Prompt:
Check every line of the records below for the string "germanide" and copy the ones that have it.
-- Source material follows --
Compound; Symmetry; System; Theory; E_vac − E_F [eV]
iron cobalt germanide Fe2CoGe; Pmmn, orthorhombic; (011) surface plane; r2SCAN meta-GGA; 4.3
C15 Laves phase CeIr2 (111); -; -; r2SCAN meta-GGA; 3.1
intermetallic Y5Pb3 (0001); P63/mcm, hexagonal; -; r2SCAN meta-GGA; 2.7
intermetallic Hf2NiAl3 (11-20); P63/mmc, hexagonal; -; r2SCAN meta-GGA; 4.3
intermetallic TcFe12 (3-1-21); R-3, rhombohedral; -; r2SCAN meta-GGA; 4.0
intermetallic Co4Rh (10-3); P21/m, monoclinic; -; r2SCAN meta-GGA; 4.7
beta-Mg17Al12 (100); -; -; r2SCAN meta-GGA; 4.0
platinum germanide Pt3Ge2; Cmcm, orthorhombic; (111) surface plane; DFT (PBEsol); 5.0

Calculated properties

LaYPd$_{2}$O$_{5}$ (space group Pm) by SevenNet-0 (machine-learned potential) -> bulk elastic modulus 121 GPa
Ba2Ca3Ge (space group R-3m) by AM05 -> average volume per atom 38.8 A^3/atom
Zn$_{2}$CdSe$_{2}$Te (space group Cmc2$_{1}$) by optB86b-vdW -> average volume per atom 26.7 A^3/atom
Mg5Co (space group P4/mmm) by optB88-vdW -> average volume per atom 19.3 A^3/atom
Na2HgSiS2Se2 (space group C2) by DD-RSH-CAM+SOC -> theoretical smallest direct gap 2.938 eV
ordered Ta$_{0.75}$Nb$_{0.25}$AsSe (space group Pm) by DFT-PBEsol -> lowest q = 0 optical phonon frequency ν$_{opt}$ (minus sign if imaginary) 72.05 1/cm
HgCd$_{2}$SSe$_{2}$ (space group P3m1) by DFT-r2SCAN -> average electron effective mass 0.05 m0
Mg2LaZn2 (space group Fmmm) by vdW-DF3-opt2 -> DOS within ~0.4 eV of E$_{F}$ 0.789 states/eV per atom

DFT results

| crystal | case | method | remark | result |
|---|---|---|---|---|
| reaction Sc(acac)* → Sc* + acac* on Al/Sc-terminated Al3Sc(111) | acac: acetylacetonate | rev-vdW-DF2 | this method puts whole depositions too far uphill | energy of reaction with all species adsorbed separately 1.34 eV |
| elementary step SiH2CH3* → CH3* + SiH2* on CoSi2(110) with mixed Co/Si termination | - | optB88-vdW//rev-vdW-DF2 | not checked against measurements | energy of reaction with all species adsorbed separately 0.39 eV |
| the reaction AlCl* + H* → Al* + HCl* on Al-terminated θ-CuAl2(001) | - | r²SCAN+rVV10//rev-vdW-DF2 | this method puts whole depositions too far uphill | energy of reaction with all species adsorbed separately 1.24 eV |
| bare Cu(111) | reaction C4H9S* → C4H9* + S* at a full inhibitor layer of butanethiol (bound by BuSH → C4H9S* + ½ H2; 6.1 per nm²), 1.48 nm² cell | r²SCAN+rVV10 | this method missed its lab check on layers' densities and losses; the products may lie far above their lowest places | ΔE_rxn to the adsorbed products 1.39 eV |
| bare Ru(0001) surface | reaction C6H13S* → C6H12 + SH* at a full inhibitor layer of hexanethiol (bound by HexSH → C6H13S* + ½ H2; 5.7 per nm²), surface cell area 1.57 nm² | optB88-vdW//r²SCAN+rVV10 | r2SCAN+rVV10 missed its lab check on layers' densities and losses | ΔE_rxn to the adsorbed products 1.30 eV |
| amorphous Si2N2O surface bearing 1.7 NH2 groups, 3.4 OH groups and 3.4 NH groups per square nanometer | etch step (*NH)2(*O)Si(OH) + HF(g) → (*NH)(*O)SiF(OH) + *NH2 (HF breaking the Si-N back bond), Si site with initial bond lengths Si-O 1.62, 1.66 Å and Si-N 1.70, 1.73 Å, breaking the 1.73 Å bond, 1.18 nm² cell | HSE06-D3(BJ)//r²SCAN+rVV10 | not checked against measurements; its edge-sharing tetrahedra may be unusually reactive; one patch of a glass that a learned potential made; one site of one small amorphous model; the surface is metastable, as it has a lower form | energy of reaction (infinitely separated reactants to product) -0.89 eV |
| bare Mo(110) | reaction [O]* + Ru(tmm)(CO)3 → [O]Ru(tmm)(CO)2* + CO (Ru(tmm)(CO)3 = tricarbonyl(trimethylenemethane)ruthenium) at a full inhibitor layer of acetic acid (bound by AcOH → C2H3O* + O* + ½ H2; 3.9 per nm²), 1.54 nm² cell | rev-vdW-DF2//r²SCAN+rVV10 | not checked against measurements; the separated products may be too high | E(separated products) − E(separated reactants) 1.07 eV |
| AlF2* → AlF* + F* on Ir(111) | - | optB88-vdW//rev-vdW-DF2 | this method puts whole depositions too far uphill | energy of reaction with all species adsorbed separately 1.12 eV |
-- Source material concluded --
Output:
iron cobalt germanide Fe2CoGe; Pmmn, orthorhombic; (011) surface plane; r2SCAN meta-GGA; 4.3
platinum germanide Pt3Ge2; Cmcm, orthorhombic; (111) surface plane; DFT (PBEsol); 5.0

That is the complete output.